Exercise details.
Across the whole listing, filter for the string "bare" and copy every line that has it.

****

Calculated properties

| compound | space group | system | functional | result |
|---|---|---|---|---|
| MgTl2Se4 | R-3m | - | HSE06+D3(BJ) | theoretical E_g (direct) 0.716 eV |
| IrLiRb2Br6 | No. 164 | +2.4% biaxial strain in the (11-20) plane | DFT (r2SCAN) | atomic volume 32 A^3/atom |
Q: What does HISS give for a Si dangling bond (backed by three Si) near the interface of Al2O3 on Si(001) (0.9 Å into the Si from interface 1, the upper (001) face of Si against Al2O3, total charge +1, reaction: Si-H + H in a bond of the channel → bare Si + H2) (remark: one path at one site in one model; an end point may not be fully relaxed; the path dips below its end; the same calculation in HSE06 missed its lab check)?
A: The FS energy vs. bare neutral DB, H2(g) and a hole at the Si VB edge is 0.15 eV.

With Boltzmann equation in PET-MAD, on a structure that the potential relaxed and DFT didn't, we obtain for ZnIn2SnP4 (I-42m) (temperature: 300) a κC/(κP + κC) at 300 K (phonon BTE, ML potential) of 0.14 %, a 4-phonon scattering normalised by total scattering for heat-transporting modes at 300 K (phonon Boltzmann equation, MLFF) of 18.9 %, a MLIP-BTE mean free path Λ50 at 50% thermal conductivity accumulation at 300 K of 389.1 nm, a κL along a at 300 K (MLIP, BTE) of 37.95 W/m·K, a BTE-calculated LTC along the b axis at 300 K using a machine-learning force field (MLFF) of 37.95 W/m·K and a κph ∥ c (300 K, BTE, ML potential) of 37.90 W/m·K.
With Boltzmann equation in PET-MAD, on a structure that the potential relaxed and DFT didn't, we obtain for Li3Y3Te2O12 (Ia-3d) (temperature: 300) a κC/(κP + κC) at 300 K (phonon BTE, ML potential) of 11.52 %, a 4-phonon scattering normalised by total scattering for heat-transporting modes at 300 K (phonon Boltzmann equation, MLFF) of 2.4 %, a MLIP-BTE mean free path Λ50 at 50% thermal conductivity accumulation at 300 K of 107.5 nm, a κL along a at 300 K (MLIP, BTE) of 7.41 W/m·K, a BTE-calculated LTC along the b axis at 300 K using a machine-learning force field (MLFF) of 7.41 W/m·K and a κph ∥ c (300 K, BTE, ML potential) of 7.41 W/m·K.
Calculations on ThCoBi (F4̄3m, cubic) (temperature: 300) with Boltzmann equation in PET-MAD, on a structure that the potential relaxed and DFT didn't yield a κC/(κP + κC) at 300 K (phonon BTE, ML potential) of 4.00 %, a 4-phonon scattering normalised by total scattering for heat-transporting modes at 300 K (phonon Boltzmann equation, MLFF) of 12.0 %, a MLIP-BTE mean free path Λ50 at 50% thermal conductivity accumulation at 300 K of 13.9 nm, a κL along a at 300 K (MLIP, BTE) of 6.98 W/m·K, a BTE-calculated LTC along the b axis at 300 K using a machine-learning force field (MLFF) of 6.98 W/m·K and a κph ∥ c (300 K, BTE, ML potential) of 6.98 W/m·K.
With Boltzmann equation in PET-OMat, on a structure that the potential relaxed and DFT didn't, we obtain for FeAl₂P₃O₁₂ (R3̄c, rhombohedral) (temperature: 300) a κC/(κP + κC) at 300 K (phonon BTE, ML potential) of 11.19 %, a 4-phonon scattering normalised by total scattering for heat-transporting modes at 300 K (phonon Boltzmann equation, MLFF) of 5.1 %, a MLIP-BTE mean free path Λ50 at 50% thermal conductivity accumulation at 300 K of 48.7 nm, a κL along a at 300 K (MLIP, BTE) of 6.33 W/m·K, a BTE-calculated LTC along the b axis at 300 K using a machine-learning force field (MLFF) of 6.33 W/m·K and a κph ∥ c (300 K, BTE, ML potential) of 5.85 W/m·K.
With Boltzmann equation in PET-MAD, on a structure that the potential relaxed and DFT didn't, we obtain for RbBaSnNbO6 (F-43m) (temperature: 300) a κC/(κP + κC) at 300 K (phonon BTE, ML potential) of 4.00 %, a 4-phonon scattering normalised by total scattering for heat-transporting modes at 300 K (phonon Boltzmann equation, MLFF) of 4.0 %, a MLIP-BTE mean free path Λ50 at 50% thermal conductivity accumulation at 300 K of 29.1 nm, a κL along a at 300 K (MLIP, BTE) of 9.73 W/m·K, a BTE-calculated LTC along the b axis at 300 K using a machine-learning force field (MLFF) of 9.73 W/m·K and a κph ∥ c (300 K, BTE, ML potential) of 9.73 W/m·K.
With Boltzmann equation in PET-MAD, on a structure that the potential relaxed and DFT didn't, we obtain for CaSiN₂ (P2₁2₁2₁, orthorhombic) (temperature: 300) a κC/(κP + κC) at 300 K (phonon BTE, ML potential) of 6.71 %, a 4-phonon scattering normalised by total scattering for heat-transporting modes at 300 K (phonon Boltzmann equation, MLFF) of 4.9 %, a MLIP-BTE mean free path Λ50 at 50% thermal conductivity accumulation at 300 K of 27.8 nm, a κL along a at 300 K (MLIP, BTE) of 8.09 W/m·K, a BTE-calculated LTC along the b axis at 300 K using a machine-learning force field (MLFF) of 6.30 W/m·K and a κph ∥ c (300 K, BTE, ML potential) of 6.90 W/m·K.
Calculations on B₂O₃ (Pbcn, orthorhombic) (temperature: 300) with Boltzmann equation in PET-MAD, on a structure that the potential relaxed and DFT didn't yield a κC/(κP + κC) at 300 K (phonon BTE, ML potential) of 0.89 %, a 4-phonon scattering normalised by total scattering for heat-transporting modes at 300 K (phonon Boltzmann equation, MLFF) of 3.2 %, a MLIP-BTE mean free path Λ50 at 50% thermal conductivity accumulation at 300 K of 138.3 nm, a κL along a at 300 K (MLIP, BTE) of 67.07 W/m·K, a BTE-calculated LTC along the b axis at 300 K using a machine-learning force field (MLFF) of 88.48 W/m·K and a κph ∥ c (300 K, BTE, ML potential) of 80.52 W/m·K. As measured, B2O3 (amorphous) has a thermal conductivity of 0.58 W/(m K) (300 K).
With Boltzmann equation in PET-MAD, on a structure that the potential relaxed and DFT didn't, we obtain for CaHfO3 (R-3) (temperature: 300) a κC/(κP + κC) at 300 K (phonon BTE, ML potential) of 3.48 %, a 4-phonon scattering normalised by total scattering for heat-transporting modes at 300 K (phonon Boltzmann equation, MLFF) of 3.4 %, a MLIP-BTE mean free path Λ50 at 50% thermal conductivity accumulation at 300 K of 79.7 nm, a κL along a at 300 K (MLIP, BTE) of 10.27 W/m·K, a BTE-calculated LTC along the b axis at 300 K using a machine-learning force field (MLFF) of 10.27 W/m·K and a κph ∥ c (300 K, BTE, ML potential) of 7.76 W/m·K.
Calculations on Cs₂Rb₃SiBiAs₂ (P2₁/m, monoclinic) (temperature: 300) with Boltzmann equation in PET-MAD, on a structure that the potential relaxed and DFT didn't yield a κC/(κP + κC) at 300 K (phonon BTE, ML potential) of 23.64 %, a 4-phonon scattering normalised by total scattering for heat-transporting modes at 300 K (phonon Boltzmann equation, MLFF) of 15.4 %, a MLIP-BTE mean free path Λ50 at 50% thermal conductivity accumulation at 300 K of 13.3 nm, a κL along a at 300 K (MLIP, BTE) of 0.33 W/m·K, a BTE-calculated LTC along the b axis at 300 K using a machine-learning force field (MLFF) of 0.47 W/m·K and a κph ∥ c (300 K, BTE, ML potential) of 0.35 W/m·K.
Calculations on NaInO₂ (R3̄m, rhombohedral) (temperature: 300) with Boltzmann equation in PET-MAD, on a structure that the potential relaxed and DFT didn't yield a κC/(κP + κC) at 300 K (phonon BTE, ML potential) of 1.86 %, a 4-phonon scattering normalised by total scattering for heat-transporting modes at 300 K (phonon Boltzmann equation, MLFF) of 8.2 %, a MLIP-BTE mean free path Λ50 at 50% thermal conductivity accumulation at 300 K of 27.5 nm, a κL along a at 300 K (MLIP, BTE) of 13.61 W/m·K, a BTE-calculated LTC along the b axis at 300 K using a machine-learning force field (MLFF) of 13.61 W/m·K and a κph ∥ c (300 K, BTE, ML potential) of 5.52 W/m·K.
With Boltzmann equation in PET-MAD, on a structure that the potential relaxed and DFT didn't, we obtain for KAl₃SnP₄ (R3m, rhombohedral) (temperature: 300) a κC/(κP + κC) at 300 K (phonon BTE, ML potential) of 0.79 %, a 4-phonon scattering normalised by total scattering for heat-transporting modes at 300 K (phonon Boltzmann equation, MLFF) of 11.8 %, a MLIP-BTE mean free path Λ50 at 50% thermal conductivity accumulation at 300 K of 29.0 nm, a κL along a at 300 K (MLIP, BTE) of 14.50 W/m·K, a BTE-calculated LTC along the b axis at 300 K using a machine-learning force field (MLFF) of 14.50 W/m·K and a κph ∥ c (300 K, BTE, ML potential) of 2.25 W/m·K.
With Boltzmann equation in PET-OMat, on a structure that the potential relaxed and DFT didn't, we obtain for LuMoO₃ (R3c, rhombohedral) (temperature: 300) a κC/(κP + κC) at 300 K (phonon BTE, ML potential) of 1.00 %, a 4-phonon scattering normalised by total scattering for heat-transporting modes at 300 K (phonon Boltzmann equation, MLFF) of 4.0 %, a MLIP-BTE mean free path Λ50 at 50% thermal conductivity accumulation at 300 K of 158.3 nm, a κL along a at 300 K (MLIP, BTE) of 17.21 W/m·K, a BTE-calculated LTC along the b axis at 300 K using a machine-learning force field (MLFF) of 17.21 W/m·K and a κph ∥ c (300 K, BTE, ML potential) of 18.25 W/m·K.
With Boltzmann equation in PET-MAD, on a structure that the potential relaxed and DFT didn't, we obtain for TlLaIn₁₂Te₂₀ (C2, monoclinic) (temperature: 300) a κC/(κP + κC) at 300 K (phonon BTE, ML potential) of 23.83 %, a 4-phonon scattering normalised by total scattering for heat-transporting modes at 300 K (phonon Boltzmann equation, MLFF) of 15.3 %, a MLIP-BTE mean free path Λ50 at 50% thermal conductivity accumulation at 300 K of 32.0 nm, a κL along a at 300 K (MLIP, BTE) of 0.38 W/m·K, a BTE-calculated LTC along the b axis at 300 K using a machine-learning force field (MLFF) of 0.25 W/m·K and a κph ∥ c (300 K, BTE, ML potential) of 0.40 W/m·K.
Calculations on Mg₂GeO₄ (Fd3̄m, cubic) (temperature: 300) with Boltzmann equation in PET-MAD, on a structure that the potential relaxed and DFT didn't yield a κC/(κP + κC) at 300 K (phonon BTE, ML potential) of 2.24 %, a 4-phonon scattering normalised by total scattering for heat-transporting modes at 300 K (phonon Boltzmann equation, MLFF) of 2.0 %, a MLIP-BTE mean free path Λ50 at 50% thermal conductivity accumulation at 300 K of 92.2 nm, a κL along a at 300 K (MLIP, BTE) of 32.22 W/m·K, a BTE-calculated LTC along the b axis at 300 K using a machine-learning force field (MLFF) of 32.22 W/m·K and a κph ∥ c (300 K, BTE, ML potential) of 32.22 W/m·K.
Calculations on Ca2CdVO4 (P4/mmm) (temperature: 300) with Boltzmann equation in PET-OMat, on a structure that the potential relaxed and DFT didn't yield a κC/(κP + κC) at 300 K (phonon BTE, ML potential) of 4.40 %, a 4-phonon scattering normalised by total scattering for heat-transporting modes at 300 K (phonon Boltzmann equation, MLFF) of 14.2 %, a MLIP-BTE mean free path Λ50 at 50% thermal conductivity accumulation at 300 K of 103.8 nm, a κL along a at 300 K (MLIP, BTE) of 8.82 W/m·K, a BTE-calculated LTC along the b axis at 300 K using a machine-learning force field (MLFF) of 8.82 W/m·K and a κph ∥ c (300 K, BTE, ML potential) of 9.11 W/m·K.
Calculations on HfZr₂GeO₈ (I4̄2m, tetragonal) (temperature: 300) with Boltzmann equation in PET-MAD, on a structure that the potential relaxed and DFT didn't yield a κC/(κP + κC) at 300 K (phonon BTE, ML potential) of 9.61 %, a 4-phonon scattering normalised by total scattering for heat-transporting modes at 300 K (phonon Boltzmann equation, MLFF) of 8.6 %, a MLIP-BTE mean free path Λ50 at 50% thermal conductivity accumulation at 300 K of 14.1 nm, a κL along a at 300 K (MLIP, BTE) of 5.02 W/m·K, a BTE-calculated LTC along the b axis at 300 K using a machine-learning force field (MLFF) of 5.02 W/m·K and a κph ∥ c (300 K, BTE, ML potential) of 4.03 W/m·K.
With Boltzmann equation in PET-OMat, on a structure that the potential relaxed and DFT didn't, we obtain for CaV₂O₅ (Pmmn, orthorhombic) (temperature: 300) a κC/(κP + κC) at 300 K (phonon BTE, ML potential) of 7.73 %, a 4-phonon scattering normalised by total scattering for heat-transporting modes at 300 K (phonon Boltzmann equation, MLFF) of 10.8 %, a MLIP-BTE mean free path Λ50 at 50% thermal conductivity accumulation at 300 K of 6.4 nm, a κL along a at 300 K (MLIP, BTE) of 4.04 W/m·K, a BTE-calculated LTC along the b axis at 300 K using a machine-learning force field (MLFF) of 4.99 W/m·K and a κph ∥ c (300 K, BTE, ML potential) of 2.64 W/m·K.
Calculations on YTa₃O₆ (P6₃/mcm, hexagonal) (temperature: 300) with Boltzmann equation in PET-MAD, on a structure that the potential relaxed and DFT didn't yield a κC/(κP + κC) at 300 K (phonon BTE, ML potential) of 0.66 %, a 4-phonon scattering normalised by total scattering for heat-transporting modes at 300 K (phonon Boltzmann equation, MLFF) of 5.2 %, a MLIP-BTE mean free path Λ50 at 50% thermal conductivity accumulation at 300 K of 80.6 nm, a κL along a at 300 K (MLIP, BTE) of 30.66 W/m·K, a BTE-calculated LTC along the b axis at 300 K using a machine-learning force field (MLFF) of 30.66 W/m·K and a κph ∥ c (300 K, BTE, ML potential) of 10.24 W/m·K.
Calculations on CdIn₂PbP₄ (I4̄2m, tetragonal) (temperature: 300) with Boltzmann equation in PET-MAD, on a structure that the potential relaxed and DFT didn't yield a κC/(κP + κC) at 300 K (phonon BTE, ML potential) of 0.24 %, a 4-phonon scattering normalised by total scattering for heat-transporting modes at 300 K (phonon Boltzmann equation, MLFF) of 21.3 %, a MLIP-BTE mean free path Λ50 at 50% thermal conductivity accumulation at 300 K of 330.2 nm, a κL along a at 300 K (MLIP, BTE) of 22.38 W/m·K, a BTE-calculated LTC along the b axis at 300 K using a machine-learning force field (MLFF) of 22.38 W/m·K and a κph ∥ c (300 K, BTE, ML potential) of 21.67 W/m·K.
Calculations on ZnPt₃O₇ (P1̄, triclinic) (temperature: 300) with Boltzmann equation in PET-MAD, on a structure that the potential relaxed and DFT didn't yield a κC/(κP + κC) at 300 K (phonon BTE, ML potential) of 1.00 %, a 4-phonon scattering normalised by total scattering for heat-transporting modes at 300 K (phonon Boltzmann equation, MLFF) of 6.0 %, a MLIP-BTE mean free path Λ50 at 50% thermal conductivity accumulation at 300 K of 242.5 nm, a κL along a at 300 K (MLIP, BTE) of 69.62 W/m·K, a BTE-calculated LTC along the b axis at 300 K using a machine-learning force field (MLFF) of 59.47 W/m·K and a κph ∥ c (300 K, BTE, ML potential) of 32.62 W/m·K.
Calculations on 2H-LiNbSe₂ (temperature: 300) with Boltzmann equation in PET-MAD, on a structure that the potential relaxed and DFT didn't yield a κC/(κP + κC) at 300 K (phonon BTE, ML potential) of 1.12 %, a 4-phonon scattering normalised by total scattering for heat-transporting modes at 300 K (phonon Boltzmann equation, MLFF) of 9.4 %, a MLIP-BTE mean free path Λ50 at 50% thermal conductivity accumulation at 300 K of 35.6 nm, a κL along a at 300 K (MLIP, BTE) of 14.31 W/m·K, a BTE-calculated LTC along the b axis at 300 K using a machine-learning force field (MLFF) of 14.31 W/m·K and a κph ∥ c (300 K, BTE, ML potential) of 3.39 W/m·K.
With Boltzmann equation in PET-OMat, on a structure that the potential relaxed and DFT didn't, we obtain for BaOs2O6 (P-31m) (temperature: 300) a κC/(κP + κC) at 300 K (phonon BTE, ML potential) of 5.66 %, a 4-phonon scattering normalised by total scattering for heat-transporting modes at 300 K (phonon Boltzmann equation, MLFF) of 8.9 %, a MLIP-BTE mean free path Λ50 at 50% thermal conductivity accumulation at 300 K of 12.6 nm, a κL along a at 300 K (MLIP, BTE) of 4.20 W/m·K, a BTE-calculated LTC along the b axis at 300 K using a machine-learning force field (MLFF) of 4.20 W/m·K and a κph ∥ c (300 K, BTE, ML potential) of 1.80 W/m·K.
With Boltzmann equation in PET-MAD, on a structure that the potential relaxed and DFT didn't, we obtain for NaCaTi3NbV2Co6Sb8 (Pm) (temperature: 300) a κC/(κP + κC) at 300 K (phonon BTE, ML potential) of 5.35 %, a 4-phonon scattering normalised by total scattering for heat-transporting modes at 300 K (phonon Boltzmann equation, MLFF) of 5.1 %, a MLIP-BTE mean free path Λ50 at 50% thermal conductivity accumulation at 300 K of 40.9 nm, a κL along a at 300 K (MLIP, BTE) of 5.06 W/m·K, a BTE-calculated LTC along the b axis at 300 K using a machine-learning force field (MLFF) of 5.39 W/m·K and a κph ∥ c (300 K, BTE, ML potential) of 1.50 W/m·K.
Calculations on NiO2 (Fd-3m) (temperature: 300, grain: 50) with Boltzmann equation in PET-MAD, on a structure that the potential relaxed and DFT didn't yield a κC/(κP + κC) at 300 K (phonon BTE, ML potential) of 1.00 %, a 4-phonon scattering normalised by total scattering for heat-transporting modes at 300 K (phonon Boltzmann equation, MLFF) of 2.0 %, a MLIP-BTE mean free path Λ50 at 50% thermal conductivity accumulation at 300 K of 224.7 nm, a κL along a at 300 K (MLIP, BTE) of 97.73 W/m·K, a BTE-calculated LTC along the b axis at 300 K using a machine-learning force field (MLFF) of 97.73 W/m·K and a κph ∥ c (300 K, BTE, ML potential) of 97.73 W/m·K.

****

Result.
Q: What does HISS give for a Si dangling bond (backed by three Si) near the interface of Al2O3 on Si(001) (0.9 Å into the Si from interface 1, the upper (001) face of Si against Al2O3, total charge +1, reaction: Si-H + H in a bond of the channel → bare Si + H2) (remark: one path at one site in one model; an end point may not be fully relaxed; the path dips below its end; the same calculation in HSE06 missed its lab check)?
A: The FS energy vs. bare neutral DB, H2(g) and a hole at the Si VB edge is 0.15 eV.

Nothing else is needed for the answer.